WHAT IS BEING ASKED:
Using the listing below, copy exactly the lines from the one containing "Q: What does hybrid DFT (HSE06) give for a" to the one containing "is 1.04 eV.", both lines included, and no others.

RECORDS FOR THIS EXERCISE:
↓↓↓

{"formula": "MoP", "sg": "P-6m2", "case": "Co migration by the vacancy mechanism, on P's site, paired with a vacancy of P, rich limits set by the pure elements or spontaneous vacancies, ignoring other compounds", "xc": "PBEsol on r2SCAN geometries", "remark": "the same calculation in r2SCAN missed its lab check; an upper bound; diffusion in real samples may be far faster", "diffusion activation energy at the equilibrium vacancy concentration under Mo-rich conditions [eV]": 3.51, "diffusion activation energy at the equilibrium vacancy concentration under P-rich conditions [eV]": 5.03}
{"formula": "cubic nickel monoaluminide", "sg": "Pm-3m, #221", "case": "molybdenum diffusing by the vacancy mechanism, substitutional on the Al site, paired with an Al vacancy, chemical potentials limited by the elemental phases or spontaneous vacancy formation, competing compounds neglected", "xc": "optB86b-vdW on r2SCAN geometries", "remark": "the same calculation in r2SCAN missed its lab check; diffusion in real samples may be far faster", "diffusion activation energy at the equilibrium vacancy concentration under Ni-rich conditions [eV]": 2.65, "diffusion activation energy at the equilibrium vacancy concentration under Al-rich conditions [eV]": 3.72}
{"formula": "tetragonal Nb4N3", "sg": "I4/mmm, #139", "case": "cobalt diffusing by the vacancy mechanism, substitutional on the Nb site, paired with a Nb vacancy, chemical potentials limited by the elemental phases or spontaneous vacancy formation, competing compounds neglected", "xc": "RPBE on r2SCAN geometries", "remark": "the same calculation in r2SCAN missed its lab check; a lower path may be missing; diffusion in real samples may be far faster", "diffusion activation energy at the equilibrium vacancy concentration under Nb-rich conditions [eV]": 4.23, "diffusion activation energy at the equilibrium vacancy concentration under N-rich conditions [eV]": 2.86}
{"formula": "TiN", "sg": "Fm-3m", "case": "Mn migration by the vacancy mechanism, on N's site, paired with a vacancy of N, rich limits set by the pure elements or spontaneous vacancies, ignoring other compounds", "xc": "optB86b-vdW on r2SCAN geometries", "remark": "the same calculation in r2SCAN missed its lab check; diffusion in real samples may be far faster", "diffusion activation energy at the equilibrium vacancy concentration under Ti-rich conditions [eV]": 2.19, "diffusion activation energy at the equilibrium vacancy concentration under N-rich conditions [eV]": 4.71}
{"formula": "HfN", "sg": "Fm-3m", "case": "Hf migration by the vacancy mechanism, self-diffusion, rich limits set by the pure elements or spontaneous vacancies, ignoring other compounds", "xc": "RPBE on r2SCAN geometries", "remark": "the same calculation in r2SCAN missed its lab check; diffusion in real samples may be far faster", "diffusion activation energy at the equilibrium vacancy concentration under Hf-rich conditions [eV]": 5.19, "diffusion activation energy at the equilibrium vacancy concentration under N-rich conditions [eV]": 4.42}
{"formula": "trigonal ditungsten carbide", "sg": "P-31m, #162", "case": "cobalt diffusing by the vacancy mechanism, substitutional on the W site, paired with a W vacancy, chemical potentials limited by the elemental phases or spontaneous vacancy formation, competing compounds neglected", "xc": "RPBE on r2SCAN geometries", "remark": "the same calculation in r2SCAN missed its lab check; a lower path may be missing; diffusion in real samples may be far faster", "diffusion activation energy at the equilibrium vacancy concentration under W-rich conditions [eV]": 3.78, "diffusion activation energy at the equilibrium vacancy concentration under C-rich conditions [eV]": 3.73}
{"formula": "tetragonal titanium trialuminide", "sg": "I4/mmm, #139", "case": "platinum diffusing by the vacancy mechanism, substitutional on the Al site, paired with an Al vacancy, chemical potentials limited by the elemental phases or spontaneous vacancy formation, competing compounds neglected", "xc": "optB86b-vdW on r2SCAN geometries", "remark": "the same calculation in r2SCAN missed its lab check; an upper bound; diffusion in real samples may be far faster", "diffusion activation energy at the equilibrium vacancy concentration under Ti-rich conditions [eV]": 2.91, "diffusion activation energy at the equilibrium vacancy concentration under Al-rich conditions [eV]": 3.45}
{"formula": "ZrC", "sg": "Fm-3m", "case": "Cu migration by the vacancy mechanism, on Zr's site, paired with a vacancy of Zr, rich limits set by the pure elements or spontaneous vacancies, ignoring other compounds", "xc": "optB86b-vdW on r2SCAN geometries", "remark": "the same calculation in r2SCAN missed its lab check; a lower path may be missing; diffusion in real samples may be far faster", "diffusion activation energy at the equilibrium vacancy concentration under Zr-rich conditions [eV]": 8.53, "diffusion activation energy at the equilibrium vacancy concentration under C-rich conditions [eV]": 7.35}

Calculated properties

With vdW-DF-cx, we obtain for NaSmS₂ (R-3m) a volume of 23 Å³ per atom. Calculations on NiMn₂SbO₆ (P1) with r2SCAN+rVV10 yield a mass per unit volume of 5.97 g cm⁻³, an energy above the convex hull of competing phases of 61 meV atom⁻¹ and a cohesive energy of 4.91 eV/atom.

First-principles data

Rb4BP2 in R-3m by r2SCAN+rVV10 (remark: the magnetic order is undecided) -> largest site-resolved magnetic moment 0.04 μ_B, magnetization 0.04 T, magnitude of the spin polarization at the Fermi level 44 %
half-Heusler MnNiSb in #216 by r2SCAN -> formation energy from the elements -0.4 eV atom⁻¹
Ta₂₂TlGa₅SnC₁₆ in #156 by r2SCAN -> resistivity–mean free path product 27.7 10⁻¹⁶ Ω m², ρλ figure of merit along the optimum axis 19.3 10⁻¹⁶ Ω m², ρλ along the worst axis 204.6 10⁻¹⁶ Ω m², majority-minus-minority spin polarisation of the current 0.00 %
Hf2Sb in I4/mmm, (001) surface by PBEsol -> surface energy γ 1.4 J/m^2
BaCuN in #131 by r2SCAN+rVV10 -> magnetization M 0.0 Bohr magnetons per atom
Co₂Ni₃P₃ in #119 by r2SCAN -> K0 174 GPa
wurtzite magnesium selenide by r2SCAN -> ρ 3.27 g/cm³, energy relative to competing phases -730 meV atom⁻¹, cohesive energy 3.60 eV atom⁻¹; vs experiment: MgSe (cubic): density = 4.2 g/cm³; MgSe (phase not stated): cohesive energy = 662 kJ/mol (heats of formation)
Au₂In₃ in #194, hydrogen interstitial defect (Hᵢ) by r2SCAN (remark: in a cell of 30 atoms) -> binding energy (BE) of one additional H atom -0.78 eV, V(host + one H atom) − V(host) 7.3 Å3
thortveitite-type scandium digermanate in #12, neutral vacant oxygen site (VO) by r2SCAN -> net magnetic moment of the vacancy supercell relative to the pristine supercell 0.00 μ_B
LaRh₂Si₂ in #139 by r2SCAN -> magnetization M 0.0 Bohr magnetons per atom
Co₂HfGe in #225 by r2SCAN -> ρ 11.41 g/cm³, energy relative to competing phases 33 meV atom⁻¹, cohesive energy 5.37 eV atom⁻¹, DOS at the Fermi level 0.17 per eV per atom
TlHo₂(AsO₄)₃ in #70 by r2SCAN+rVV10 -> electron density-of-states effective mass 0.52 mₑ, hole density-of-states effective mass 5.20 mₑ, minimum energy separation to the next conduction band for states near the CBM 0.27 eV, minimum directional electron effective mass 0.48 mₑ, maximum directional electron effective mass 0.63 mₑ, magnitude of the exchange splitting of the conduction band edge 0.00 eV
Hf3Os2Pd2 in I4/mmm by r2SCAN -> K0 208 GPa
Fe₆CoGe in #123, (100) facet by r2SCAN -> surface energy γ 2.2 J/m^2
La₂BC in #11, (102̄) facet by r2SCAN -> surface energy γ 0.7 J/m^2
Cu2MgTiTe4 in P-42m by r2SCAN+rVV10 -> calculated direct gap Eg^dir 1.28 eV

First-principles data

At the DFT-r2SCAN level, Ca₂BiF₂ (No. 139) shows an interband ε_2 at 0.5 eV of 0.84, an interband ε_2 at 0.75 eV of 0.22, an interband ε_2 at 1 eV of 0.09, an interband ε_2 at 1.25 eV of 0.04, an interband ε_2 at 1.5 eV of 0.02 and an interband ε_2 at 2 eV of 0.01. At the DFT-r2SCAN level, BaYIn (No. 129) shows an interband ε_2 at 3 eV of 9.0 and an interband ε_2 at 5 eV of 5.1. According to DFT-r2SCAN, DyAgSi (P-62m) has an interband ε_2 at 3 eV of 20 and an interband ε_2 at 5 eV of 7.7. At the DFT-r2SCAN level, tetragonal WSi₂ shows an interband ε_2 at 3 eV of 25 and an interband ε_2 at 5 eV of 24. At the DFT-r2SCAN level, SrPdIn₂Si (No. 107) shows an interband ε_2 at 3 eV of 13 and an interband ε_2 at 5 eV of 5.5. At the DFT-r2SCAN level, Y₂CuAu₃ (No. 99) shows an interband ε_2 at 3 eV of 13 and an interband ε_2 at 5 eV of 7.9. According to DFT-r2SCAN, Ca₂Pt₉Ga₆ (No. 191) has an interband ε_2 at 3 eV of 7.1 and an interband ε_2 at 5 eV of 4.8. At the DFT-r2SCAN level, Pd₆PtCu (No. 123) shows an interband ε_2 at 3 eV of 9.9 and an interband ε_2 at 5 eV of 5.0. At the DFT-r2SCAN level, Mg₄NiRh₃ (No. 166) shows an interband ε_2 at 0.5 eV of 30, an interband ε_2 at 0.75 eV of 20, an interband ε_2 at 1 eV of 13, an interband ε_2 at 1.25 eV of 13, an interband ε_2 at 1.5 eV of 19 and an interband ε_2 at 2 eV of 15. At the DFT-r2SCAN level, AgAu10Ga2 (Fmmm) shows an interband ε_2 at 0.5 eV of 91, an interband ε_2 at 0.75 eV of 69, an interband ε_2 at 1 eV of 39, an interband ε_2 at 1.25 eV of 23, an interband ε_2 at 1.5 eV of 20 and an interband ε_2 at 2 eV of 12. According to DFT-r2SCAN, Sc₂IrPd (No. 123) has an interband ε_2 at 0.5 eV of 65, an interband ε_2 at 0.75 eV of 33, an interband ε_2 at 1 eV of 25, an interband ε_2 at 1.25 eV of 22, an interband ε_2 at 1.5 eV of 14 and an interband ε_2 at 2 eV of 12. According to DFT-r2SCAN, CaHgSn (P63mc) has an interband ε_2 at 0.5 eV of 3.3, an interband ε_2 at 0.75 eV of 10, an interband ε_2 at 1 eV of 19, an interband ε_2 at 1.25 eV of 21, an interband ε_2 at 1.5 eV of 22 and an interband ε_2 at 2 eV of 41. According to DFT-r2SCAN, MgHf₅Pd₆ (No. 71) has an interband ε_2 at 0.5 eV of 107, an interband ε_2 at 0.75 eV of 54, an interband ε_2 at 1 eV of 33, an interband ε_2 at 1.25 eV of 20, an interband ε_2 at 1.5 eV of 14 and an interband ε_2 at 2 eV of 8.6. At the DFT-r2SCAN level, Y₂AuGa₃ (No. 156) shows an interband ε_2 at 0.5 eV of 10, an interband ε_2 at 0.75 eV of 15, an interband ε_2 at 1 eV of 22, an interband ε_2 at 1.25 eV of 35, an interband ε_2 at 1.5 eV of 29 and an interband ε_2 at 2 eV of 33. According to DFT-r2SCAN, CaHgSi (No. 63) has an interband ε_2 at 0.5 eV of 16, an interband ε_2 at 0.75 eV of 16, an interband ε_2 at 1 eV of 13, an interband ε_2 at 1.25 eV of 13, an interband ε_2 at 1.5 eV of 13 and an interband ε_2 at 2 eV of 16. At the r2SCAN+rVV10 level, Ni₂SbSe₃ (No. 166) shows an interband ε_2 at 0.5 eV of 79, an interband ε_2 at 0.75 eV of 54, an interband ε_2 at 1 eV of 33, an interband ε_2 at 1.25 eV of 31, an interband ε_2 at 1.5 eV of 27 and an interband ε_2 at 2 eV of 17. At the DFT-r2SCAN level, Zr₂NbC₂ (No. 12) shows an interband ε_2 at 3 eV of 13 and an interband ε_2 at 5 eV of 10. According to DFT-r2SCAN, Pd4PtSb2 (P4/mmm) has an interband ε_2 at 0.5 eV of 52, an interband ε_2 at 0.75 eV of 26, an interband ε_2 at 1 eV of 20, an interband ε_2 at 1.25 eV of 21, an interband ε_2 at 1.5 eV of 22 and an interband ε_2 at 2 eV of 23. At the DFT-r2SCAN level, YTiIr (No. 129) shows an interband ε_2 at 0.5 eV of 49, an interband ε_2 at 0.75 eV of 17, an interband ε_2 at 1 eV of 14, an interband ε_2 at 1.25 eV of 16, an interband ε_2 at 1.5 eV of 23 and an interband ε_2 at 2 eV of 14. According to DFT-r2SCAN, CaPd3Sb2 (C2/m) has an interband ε_2 at 3 eV of 11 and an interband ε_2 at 5 eV of 6.6. According to DFT-r2SCAN, ScVZn4 (F-43m) has an interband ε_2 at 0.5 eV of 25, an interband ε_2 at 0.75 eV of 11, an interband ε_2 at 1 eV of 13, an interband ε_2 at 1.25 eV of 19, an interband ε_2 at 1.5 eV of 15 and an interband ε_2 at 2 eV of 27. According to r2SCAN+U+rVV10, NiCrCl6 (P-31m) has an interband ε_2 at 3 eV of 1.3 and an interband ε_2 at 5 eV of 5.3. At the DFT-r2SCAN level, Sc₂MgAl (No. 123) shows an interband ε_2 at 0.5 eV of 51, an interband ε_2 at 0.75 eV of 55, an interband ε_2 at 1 eV of 38, an interband ε_2 at 1.25 eV of 29, an interband ε_2 at 1.5 eV of 26 and an interband ε_2 at 2 eV of 13. At the DFT-r2SCAN level, Ru2MnGe (Fm-3m) shows an interband ε_2 at 0.5 eV of 25, an interband ε_2 at 0.75 eV of 20, an interband ε_2 at 1 eV of 19, an interband ε_2 at 1.25 eV of 20, an interband ε_2 at 1.5 eV of 21 and an interband ε_2 at 2 eV of 25.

DFT results

Q: What does DFT (r2SCAN) give for Pb(Si) in β-Si₃N₄ (space group P6₃/m) (net spin 0 μB at charge 0 and 1 μB at charge -1) (remark: one charge is never the lowest (negative U); such energies were too low in their lab check)?
A: The classical (Franck-Condon) emission energy for radiative electron capture at charge 0 is 0.85 eV, the vertical optical transition energy for electron ionization at q = -1 is 2.69 eV, the vertical emission energy for radiative hole capture at charge state -1 is 2.30 eV and the E_abs for hole photoemission to the valence band from q = 0 (vertical) is 4.14 eV.

Task: estimate the HISS result for Na(Ga) in wurtzite GaN (net spin 1 μB at charge -1 and 0 μB at charge -2) (remark: such values missed their lab check).
Answer: classical (Franck-Condon) emission energy for radiative electron capture at charge -1 1.66 eV, vertical optical transition energy for electron ionization at q = -2 3.09 eV, vertical emission energy for radiative hole capture at charge state -2 0.97 eV and E_abs for hole photoemission to the valence band from q = -1 (vertical) 2.40 eV

Q: What does HISS give for Cd on Al's site in alpha-Al2O3 (space group R-3c) (net spin 2 μB at charge +1 and 1 μB at charge 0) (remark: such values missed their lab check)?
A: The classical (Franck-Condon) emission energy for radiative electron capture at charge +1 is 7.25 eV, the vertical optical transition energy for electron ionization at q = 0 is 9.21 eV, the vertical emission energy for radiative hole capture at charge state 0 is 0.23 eV and the E_abs for hole photoemission to the valence band from q = +1 (vertical) is 2.20 eV.

Task: estimate the hybrid DFT (HSE06) result for interstitial Ti in 4H-SiC (space group P63mc) (net spin 1 μB at charge +3 and 2 μB at charge +2) (remark: such energies were too low in their lab check).
Answer: classical (Franck-Condon) emission energy for radiative electron capture at charge +3 1.95 eV, vertical optical transition energy for electron ionization at q = +2 2.77 eV, vertical emission energy for radiative hole capture at charge state +2 0.37 eV and E_abs for hole photoemission to the valence band from q = +3 (vertical) 1.19 eV

Task: estimate the DD-r2SCAN result for Ru on Zr's site in monoclinic ZrO2 (space group P21/c) (net spin 2 μB at charge 0 and 1 μB at charge -1) (remark: such values missed their lab check).
Answer: classical (Franck-Condon) emission energy for radiative electron capture at charge 0 1.98 eV and vertical optical transition energy for electron ionization at q = -1 3.73 eV

Q: What does hybrid DFT (HSE06) give for a Clᵢ-Sb(Si) pair in diamond cubic Si (net spin 1 μB at charge +1 and 0 μB at charge 0, in a metastable form at charge 0) (remark: one charge is never the lowest (negative U); the pair isn't bound at some charges; such energies were too low in their lab check)?
A: The classical (Franck-Condon) emission energy for radiative electron capture at charge +1 is 0.10 eV, the vertical optical transition energy for electron ionization at q = 0 is 0.63 eV, the vertical emission energy for radiative hole capture at charge state 0 is 0.51 eV and the E_abs for hole photoemission to the valence band from q = +1 (vertical) is 1.04 eV.

Task: estimate the DD-r2SCAN result for Mo(Hf) in monoclinic HfO₂ (space group P2₁/c) (net spin 0 μB at charge +2 and 1 μB at charge +1) (remark: the host also self-traps holes; such values missed their lab check).
Answer: vertical emission energy for radiative hole capture at charge state +1 1.29 eV and E_abs for hole photoemission to the valence band from q = +2 (vertical) 3.23 eV

Task: estimate the HISS result for Tc on Ga's site in β-Ga2O3 (space group C2/m) (on the Ga site with 6 O neighbours at a mean 2.00 Å, net spin 3 μB at charge +1 and 2 μB at charge 0) (remark: the host also self-traps holes; such values missed their lab check).
Answer: vertical emission energy for radiative hole capture at charge state 0 3.10 eV and E_abs for hole photoemission to the valence band from q = +1 (vertical) 4.96 eV

Task: estimate the DD-r2SCAN result for a vacancy of Ge next to interstitial F in diamond-cubic Ge (space group Fd-3m) (net spin 1 μB at charge 0 and 2 μB at charge -1) (remark: the spin is unsure; such values missed their lab check).
Answer: classical (Franck-Condon) emission energy for radiative electron capture at charge 0 0.36 eV, vertical optical transition energy for electron ionization at q = -1 0.52 eV, vertical emission energy for radiative hole capture at charge state -1 0.19 eV and E_abs for hole photoemission to the valence band from q = 0 (vertical) 0.34 eV

Task: estimate the DFT (r2SCAN) result for Re(Ga) in ZnGaInO₄ (space group P2/m) (with its cations ordered, net spin 1 μB at charge +3 and 2 μB at charge +2) (remark: such energies were too low in their lab check).
Answer: classical (Franck-Condon) emission energy for radiative electron capture at charge +3 0.44 eV and E_abs for hole photoemission to the valence band from q = +3 (vertical) 1.35 eV

Q: What does hybrid DFT (HSE06) give for Cu on Si's site in α-quartz SiO2 (space group P3221) (net spin 2 μB at charge -1 and 1 μB at charge -2) (remark: such energies were too low in their lab check)?
A: The classical (Franck-Condon) emission energy for radiative electron capture at charge -1 is 2.39 eV, the vertical optical transition energy for electron ionization at q = -2 is 4.49 eV, the vertical emission energy for radiative hole capture at charge state -2 is 3.33 eV and the E_abs for hole photoemission to the valence band from q = -1 (vertical) is 5.43 eV.

Q: What does DFT (r2SCAN) give for V(In) in bixbyite In₂O₃ (on the In site with 6 O neighbours at a mean 2.19 Å, net spin 1 μB at charge 0 and 0 μB at charge -1) (remark: one charge is never the lowest (negative U); a lower electronic state was found; the host also self-traps holes; such energies were too low in their lab check)?
A: The vertical emission energy for radiative hole capture at charge state -1 is 0.37 eV.

Q: What does hybrid DFT (HSE06) give for Y(Hf) in ordered Hf₀.₅Zr₀.₅O₂ (space group Pc) (net spin 2 μB at charge +1 and 1 μB at charge 0, in a metastable form at charge 0) (remark: the same atoms are lower as another defect; such energies were too low in their lab check)?
A: The classical (Franck-Condon) emission energy for radiative electron capture at charge +1 is 3.74 eV.

Task: estimate the hybrid DFT (HSE06) result for V(B) in cubic BAs (space group F-43m) (net spin 2 μB at charge -1 and 1 μB at charge -2) (remark: the spin is unsure; such energies were too low in their lab check).
Answer: classical (Franck-Condon) emission energy for radiative electron capture at charge -1 0.55 eV, vertical optical transition energy for electron ionization at q = -2 0.81 eV, vertical emission energy for radiative hole capture at charge state -2 1.02 eV and E_abs for hole photoemission to the valence band from q = -1 (vertical) 1.28 eV

Q: What does hybrid DFT (HSE06) give for Ni on Zn's site in zinc-blende ZnSe (space group F-43m) (net spin 2 μB at charge 0 and 1 μB at charge -1) (remark: such energies were too low in their lab check)?
A: The classical (Franck-Condon) emission energy for radiative electron capture at charge 0 is 0.41 eV, the vertical optical transition energy for electron ionization at q = -1 is 0.82 eV, the vertical emission energy for radiative hole capture at charge state -1 is 1.60 eV and the E_abs for hole photoemission to the valence band from q = 0 (vertical) is 2.01 eV.

Task: estimate the hybrid DFT (HSE06) result for Y on Al's site next to a vacancy of Al in wurtzite AlN (space group P63mc) (net spin 3 μB at charge 0 and 2 μB at charge -1) (remark: the spin is unsure; such energies were too low in their lab check).
Answer: classical (Franck-Condon) emission energy for radiative electron capture at charge 0 3.42 eV, vertical optical transition energy for electron ionization at q = -1 4.45 eV, vertical emission energy for radiative hole capture at charge state -1 1.15 eV and E_abs for hole photoemission to the valence band from q = 0 (vertical) 2.17 eV

Q: What does hybrid DFT (HSE06) give for Cd(Si) in zinc-blende Si₀.₅Ge₀.₅ (space group F-43m) (an ordered alloy, net spin 2 μB at charge 0 and 1 μB at charge -1) (remark: the spin is unsure; such energies were too low in their lab check)?
A: The classical (Franck-Condon) emission energy for radiative electron capture at charge 0 is 0.70 eV and the E_abs for hole photoemission to the valence band from q = 0 (vertical) is 0.39 eV.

↑↑↑

WRITTEN SOLUTION:
Q: What does hybrid DFT (HSE06) give for a Clᵢ-Sb(Si) pair in diamond cubic Si (net spin 1 μB at charge +1 and 0 μB at charge 0, in a metastable form at charge 0) (remark: one charge is never the lowest (negative U); the pair isn't bound at some charges; such energies were too low in their lab check)?
A: The classical (Franck-Condon) emission energy for radiative electron capture at charge +1 is 0.10 eV, the vertical optical transition energy for electron ionization at q = 0 is 0.63 eV, the vertical emission energy for radiative hole capture at charge state 0 is 0.51 eV and the E_abs for hole photoemission to the valence band from q = +1 (vertical) is 1.04 eV.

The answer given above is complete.